# Requirement
Set down, character for character, everything in the records below from the line holding "O 9.444 6.298 19.095" down to the line holding "O 1.458 4.938 21.725", and no other line.

_____

Si 1.677 3.304 21.838
O 1.423 4.915 21.767
O 9.163 9.508 21.782
O 5.441 6.609 22.21
Si 6.939 6.031 22.369
Si 2.246 6 22.632
O 6.908 4.475 22.829
O 5.12 2.477 22.999
O 0.761 9.081 22.99
O 8.636 0.844 23.314
O 1.436 2.683 23.309
O 3.401 5.168 23.404
O 7.695 6.848 23.547
H 6.22 8.925 23.616
Si 6.134 3.446 23.82
O 1.334 6.666 23.778
H 1.889 3.056 24.072
Si 0.672 8.065 24.233
O 9.878 7.769 24.618
O 7.152 2.526 24.66
Si 7.993 1.152 24.757
O 5.306 4.313 24.91
Si 3.867 5.031 24.936
Si 8.463 7.11 24.946
O 7.042 10.649 25.241
O 1.418 8.724 25.479
O 2.733 4.081 25.607
O 3.97 6.47 25.645
O 8.633 5.699 25.737
O 9.216 1.361 25.789
O 7.729 8.162 25.936
O 5.247 8.769 26.099
Si 6.739 9.402 26.235
H 2.874 10.565 26.396
O 0.747 2.618 26.481
Si 4.399 7.553 26.77
Si 2.101 9.382 26.781
Si 9.975 2.18 26.944
Si 2.031 3.481 26.93
Si 8.838 5.131 27.24
O 9.162 3.544 27.26
O 3.08 8.234 27.406
O 3.084 2.509 27.67
O 5.208 4.094 27.723
O 0.966 9.808 27.848
O 6.898 9.975 27.751
O 1.663 4.707 27.908
O 10.064 5.953 27.938
O 5.256 6.763 27.897
O 5.375 1.397 28.019
O 7.491 5.366 28.088
O 10.104 1.193 28.222
Si 4.538 2.74 28.326
Si 5.922 5.386 28.419
Si 6.107 0.181 28.81
Si 0.581 5.449 28.852
Si 10.801 10.623 28.912
O 1.339 6.646 29.62
O 9.718 9.607 29.561
O 5.017 10.005 29.602
H 7.576 7.196 29.7
O 7.127 0.857 29.851
O 4.416 3.002 29.921
O 10.726 4.377 29.904
O 5.707 5.266 30.03
H 2.307 2.459 30.126
O 0.964 0.367 30.174

A periodic cell (H7O69Si133, charge -1), relaxed in r2SCAN:
209
Lattice="10.7253 0 0 0 10.7253 0 0.5164 0.1638 30.357" pbc="T T T"
O 8.207 2.651 0.22
O 2.806 8.049 0.151
Si 4.371 4.002 0.609
Si 1.66 6.962 0.605
Si 3.924 9.169 0.6
Si 1.284 1.269 0.685
Si 7.166 1.493 0.756
Si 9.323 3.705 0.815
Si 7.349 7.24 0.77
Si 9.024 8.936 0.764
Si 2.796 5.284 1.845
Si 2.82 0.037 1.948
Si 8.223 5.419 1.976
Si 0.122 8.064 1.985
Si 5.511 8.072 1.963
Si 5.619 2.697 2.061
Si 8.2 10.659 2.125
Si 0.048 2.546 2.188
Si 1.477 4.005 3.341
Si 4.165 6.635 3.275
Si 4.177 1.356 3.35
Si 6.901 4.084 3.415
Si 9.584 6.679 3.404
Si 1.465 9.426 3.353
Si 6.748 9.407 3.444
Si 9.495 1.231 3.56
Si 2.826 2.688 4.732
Si 2.825 8.02 4.661
Si 8.169 8.034 4.734
Si 5.456 0.034 4.806
Si 8.178 2.69 4.805
Si 0.174 5.339 4.774
Si 5.49 5.375 4.753
Si 0.169 10.669 4.855
Si 1.493 1.352 6.15
Si 4.157 4.029 6.129
Si 1.507 6.713 6.112
Si 6.833 6.713 6.137
Si 4.116 9.365 6.112
Si 6.816 1.37 6.167
Si 9.545 4.011 6.156
Si 9.498 9.346 6.166
Si 0.144 2.674 7.537
Si 5.486 2.706 7.529
Si 2.827 5.379 7.511
Si 8.18 5.357 7.501
Si 0.138 8.017 7.508
Si 5.48 8.062 7.503
Si 2.804 10.714 7.511
Si 8.171 10.736 7.518
Si 9.506 1.346 8.915
Si 4.138 1.353 8.87
Si 1.486 4.03 8.888
Si 6.842 4.037 8.903
Si 4.155 6.726 8.906
Si 9.526 6.682 8.881
Si 1.452 9.382 8.889
Si 6.807 9.412 8.887
Si 8.16 8.036 10.209
Si 2.83 2.697 10.262
Si 8.166 2.696 10.3
Si 10.862 5.347 10.265
Si 5.509 5.388 10.271
Si 2.794 8.065 10.284
Si 10.851 10.721 10.274
Si 5.463 10.771 10.259
Si 1.49 1.35 11.623
Si 4.169 4.052 11.645
Si 6.854 6.728 11.644
Si 4.125 9.449 11.645
Si 9.467 9.364 11.595
Si 6.761 1.392 11.667
Si 9.529 4.037 11.674
Si 1.468 6.681 11.65
Si 8.079 10.681 12.932
Si 10.9 2.679 13.001
Si 2.858 5.382 13.04
Si 8.187 5.393 13.05
Si 10.764 7.982 12.961
Si 5.496 8.106 12.96
Si 5.467 2.771 13.106
Si 2.8 10.781 13.067
Si 9.446 1.296 14.2
Si 1.388 9.318 14.256
Si 1.537 4.005 14.4
Si 4.225 6.79 14.373
Si 6.789 9.392 14.414
Si 4.12 1.432 14.499
Si 6.846 4.133 14.491
Si 9.482 6.722 14.49
Si 2.764 8.09 15.649
Si 10.7 10.602 15.559
Si 8.251 2.663 15.65
Si 10.913 5.345 15.742
Si 5.504 10.808 15.782
Si 5.688 5.697 15.864
Si 8.097 8.073 15.86
Si 3 2.935 15.954
O 1.009 0.933 16.265
Si 9.907 3.647 16.962
Si 1.745 6.515 17.043
Si 3.894 9.619 16.964
Si 7.141 1.203 17.08
Si 4.16 4.567 17.097
Si 9.248 9.63 17.111
Si 0.768 2.015 17.452
O 2.294 2.588 17.452
Si 6.756 7.061 17.526
O 2.935 5.542 17.584
H 2.962 10.563 17.636
O 8.198 10.791 17.611
H 9.388 4.038 18.28
O 1.039 7.162 18.344
O 6.649 2.074 18.35
O 4.891 4.023 18.439
Si 5.151 8.515 18.507
O 9.811 8.913 18.469
O 10.976 1.214 18.754
O 9.389 6.34 19.119
Si 6.177 3.385 19.18
Si 10.439 7.572 19.159
O 7.39 4.451 19.313
O 5.794 9.72 19.439
Si 7.817 6.023 19.508
O 4.254 7.569 19.487
Si 10.69 1.193 20.349
O 5.721 2.869 20.614
O 9.103 1.112 20.709
O 10.907 7.95 20.65
O 0.577 2.55 20.935
O 0.666 10.578 20.931
O 7.687 6.477 21.041
Si 5.489 10.121 20.995
Si 4.381 7.349 21.105
O 4.453 0.627 21.178
O 3.157 2.878 21.302
O 5.351 6.133 21.417
Si 4.595 2.206 21.549
Si 10.757 9.241 21.605
O 6.86 10.655 21.64
O 2.882 7.088 21.67
O 4.906 8.791 21.703
O 1.461 4.83 21.831
O 9.174 9.479 21.832
Si 8.418 0.177 21.86
Si 1.687 3.22 21.889
Si 6.774 6.185 22.481
Si 2.272 5.966 22.644
O 6.838 4.551 22.866
O 0.756 9.028 23.013
O 5.12 2.46 23.059
O 8.636 0.858 23.303
O 1.456 2.6 23.363
O 3.469 5.197 23.42
O 8.131 6.743 23.439
H 5.899 6.91 23.465
Si 6.135 3.485 23.829
O 1.365 6.631 23.801
H 1.901 3.005 24.115
Si 0.764 8.047 24.288
Si 7.975 1.159 24.739
O 7.169 2.547 24.658
Si 8.594 7.081 24.914
O 10.048 7.788 24.917
O 5.289 4.257 24.988
Si 3.879 5.015 24.958
O 7.021 10.636 25.185
O 1.657 8.769 25.412
O 2.707 4.062 25.584
O 3.93 6.421 25.735
O 9.187 1.341 25.801
O 8.675 5.693 25.791
O 7.724 8.137 25.823
O 5.253 8.74 26.067
Si 6.753 9.368 26.162
O 0.754 2.569 26.48
H 2.956 10.611 26.526
Si 4.426 7.539 26.784
Si 2.189 9.393 26.795
Si 9.975 2.152 26.939
Si 2.029 3.453 26.909
O 9.2 3.526 27.3
Si 8.861 5.114 27.27
O 3.141 8.248 27.469
O 3.097 2.498 27.659
O 5.216 4.09 27.745
O 6.907 9.952 27.693
O 0.971 9.764 27.802
O 1.658 4.671 27.901
O 5.315 6.768 27.91
O 5.389 1.386 28.018
O 10.065 5.938 28.011
O 7.517 5.317 28.14
O 10.114 1.155 28.217
Si 4.547 2.728 28.318
Si 5.945 5.376 28.429
Si 6.137 10.878 28.766
Si 0.607 5.42 28.865
Si 10.824 10.582 28.878
O 9.746 9.57 29.549
O 1.385 6.615 29.621
O 5.059 9.982 29.59
H 7.58 7.185 29.694
O 7.165 0.825 29.814
O 4.415 2.982 29.92
O 10.787 4.351 29.944
O 5.704 5.261 30.043
O 1 0.323 30.14
H 2.303 2.443 30.109

A periodic cell (H7O69Si133, charge -1), relaxed in r2SCAN:
209
Lattice="10.7253 0 0 0 10.7253 0 0.5164 0.1638 30.357" pbc="T T T"
O 8.224 2.682 0.249
O 2.797 8.081 0.159
Si 4.366 4.057 0.602
Si 1.649 6.996 0.61
Si 3.909 9.2 0.621
Si 1.272 1.284 0.717
Si 7.163 1.546 0.787
Si 9.343 3.734 0.837
Si 7.345 7.254 0.774
Si 9.013 8.956 0.768
Si 2.793 5.321 1.853
Si 2.812 0.054 1.979
Si 8.227 5.443 1.989
Si 0.112 8.09 1.997
Si 5.508 8.092 1.965
Si 5.607 2.745 2.069
Si 8.195 10.684 2.13
Si 0.058 2.575 2.218
Si 4.167 6.658 3.286
Si 4.183 1.379 3.359
Si 1.49 4.031 3.356
Si 6.904 4.107 3.429
Si 9.589 6.697 3.417
Si 1.461 9.438 3.373
Si 6.751 9.423 3.448
Si 9.498 1.245 3.57
Si 2.832 2.703 4.743
Si 2.826 8.033 4.676
Si 8.171 8.048 4.742
Si 5.46 0.046 4.813
Si 8.178 2.701 4.814
Si 0.179 5.353 4.787
Si 5.491 5.393 4.763
Si 0.167 10.681 4.87
Si 4.165 4.038 6.137
Si 1.513 6.721 6.127
Si 6.839 6.724 6.145
Si 4.122 9.374 6.123
Si 1.499 1.36 6.157
Si 6.822 1.374 6.177
Si 9.551 4.017 6.164
Si 9.501 9.352 6.176
Si 0.149 2.675 7.544
Si 5.488 2.709 7.536
Si 2.833 5.379 7.52
Si 8.184 5.361 7.506
Si 0.14 8.021 7.517
Si 5.486 8.064 7.513
Si 2.808 10.719 7.52
Si 8.174 10.736 7.528
Si 9.516 1.339 8.922
Si 4.145 1.352 8.88
Si 1.496 4.023 8.895
Si 6.85 4.033 8.905
Si 4.167 6.717 8.914
Si 9.532 6.682 8.888
Si 1.458 9.381 8.895
Si 6.817 9.408 8.898
Si 8.168 8.03 10.224
Si 2.833 2.687 10.277
Si 8.172 2.688 10.298
Si 10.868 5.337 10.261
Si 5.517 5.37 10.281
Si 2.803 8.057 10.28
Si 10.856 10.711 10.287
Si 5.474 10.767 10.262
Si 1.493 1.336 11.639
Si 1.483 6.662 11.638
Si 4.134 9.44 11.637
Si 9.479 9.351 11.617
Si 6.78 1.377 11.671
Si 4.187 4.023 11.662
Si 9.54 4.021 11.666
Si 6.864 6.708 11.65
Si 5.5 8.093 12.946
Si 10.892 2.665 13.01
Si 2.864 5.362 13.033
Si 8.201 5.363 13.048
Si 10.789 7.952 12.96
Si 8.094 10.679 12.954
Si 5.484 2.727 13.126
Si 2.811 10.757 13.069
Si 9.449 1.295 14.244
Si 1.408 9.289 14.257
Si 1.542 3.985 14.391
Si 4.217 6.786 14.352
Si 6.786 9.373 14.405
Si 4.138 1.373 14.522
Si 6.869 4.097 14.493
Si 9.514 6.679 14.479
Si 10.73 10.575 15.554
Si 8.239 2.638 15.722
Si 2.771 8.062 15.672
Si 10.93 5.306 15.761
Si 5.689 5.68 15.802
Si 8.137 8.061 15.803
Si 5.483 10.715 15.837
Si 3.006 2.902 15.921
O 1.088 0.839 16.286
Si 9.97 3.577 16.975
Si 4.169 4.543 17.025
Si 7.129 1.113 17.105
Si 1.763 6.479 17.057
Si 3.913 9.494 17.088
Si 9.282 9.59 17.088
Si 0.828 1.942 17.449
O 2.34 2.551 17.438
Si 6.791 7.033 17.425
O 2.981 5.527 17.585
O 8.224 10.73 17.612
H 2.995 10.447 17.767
O 4.929 3.934 18.317
H 9.622 3.962 18.349
O 6.593 1.893 18.426
O 1.105 7.128 18.388
O 9.851 8.858 18.431
Si 5.265 8.415 18.614
O 11.026 1.16 18.759
O 7.492 4.33 18.97
Si 6.219 3.33 19.065
O 9.444 6.298 19.095
Si 7.864 5.899 19.245
Si 10.481 7.547 19.161
O 5.891 9.701 19.442
O 4.647 7.412 19.757
Si 10.746 1.21 20.36
O 5.8 3.134 20.589
O 9.161 1.208 20.741
O 10.886 7.954 20.662
O 7.486 6.196 20.778
O 4.514 0.86 20.875
O 0.677 2.582 20.857
Si 5.508 10.315 20.908
O 0.669 10.583 20.978
O 3.222 3.075 21.22
Si 4.647 2.378 21.434
Si 4.451 7.587 21.376
O 6.857 0.118 21.594
Si 10.709 9.249 21.624
O 1.458 4.938 21.725
O 2.935 7.183 21.741
O 4.754 9.143 21.726
O 9.112 9.52 21.724
Si 8.429 0.251 21.85
Si 1.735 3.334 21.811
O 5.452 6.673 22.228
Si 6.958 6.076 22.326
Si 2.237 6.029 22.639
O 6.854 4.526 22.816
O 5.154 2.47 22.965
O 0.632 9.014 23.058
O 8.659 0.838 23.328
O 1.517 2.703 23.279
O 7.916 6.898 23.289
O 3.408 5.191 23.386
Si 6.131 3.473 23.805
O 1.305 6.633 23.783
H 1.907 3.12 24.055
Si 0.497 7.952 24.29
O 7.194 2.58 24.615
O 9.756 7.586 24.651
Si 7.984 1.183 24.755
O 5.245 4.237 24.918
Si 3.857 5.041 24.924
Si 8.189 7.008 24.976
H 6.753 6.574 25.24
O 6.976 10.733 25.229
O 1.28 8.611 25.537
O 2.688 4.115 25.585
O 3.972 6.469 25.645
O 9.186 1.387 25.816
O 8.782 5.614 25.763
O 7.953 8.382 25.976
O 5.341 8.766 26.052
Si 6.813 9.451 26.229
H 2.759 10.541 26.212
O 0.726 2.627 26.472
Si 4.463 7.579 26.716
Si 2.071 9.348 26.717
Si 1.998 3.509 26.906
Si 9.967 2.181 26.971
Si 8.855 5.119 27.264
O 3.147 8.293 27.338
O 9.183 3.524 27.398
O 3.054 2.547 27.663
O 5.17 4.139 27.728
O 6.885 10.05 27.754
O 1.632 4.729 27.895
O 5.257 6.805 27.908
O 1.053 9.806 27.898
O 5.342 1.448 28.045
O 7.483 5.362 28.094
O 10.016 5.952 28.078
O 10.138 1.164 28.227
Si 4.501 2.789 28.323
Si 5.92 5.422 28.4
Si 6.096 0.233 28.807
Si 0.588 5.455 28.882
Si 10.829 10.598 28.913
O 1.374 6.655 29.629
O 9.738 9.576 29.552
O 5.026 10.053 29.63
H 7.588 7.183 29.699
O 7.122 0.908 29.852
O 4.371 3.05 29.925
O 10.833 4.375 29.987
O 5.701 5.298 30.024
H 2.298 2.421 30.109
O 0.93 0.343 30.23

_____

# Reply to the task
O 9.444 6.298 19.095
Si 7.864 5.899 19.245
Si 10.481 7.547 19.161
O 5.891 9.701 19.442
O 4.647 7.412 19.757
Si 10.746 1.21 20.36
O 5.8 3.134 20.589
O 9.161 1.208 20.741
O 10.886 7.954 20.662
O 7.486 6.196 20.778
O 4.514 0.86 20.875
O 0.677 2.582 20.857
Si 5.508 10.315 20.908
O 0.669 10.583 20.978
O 3.222 3.075 21.22
Si 4.647 2.378 21.434
Si 4.451 7.587 21.376
O 6.857 0.118 21.594
Si 10.709 9.249 21.624
O 1.458 4.938 21.725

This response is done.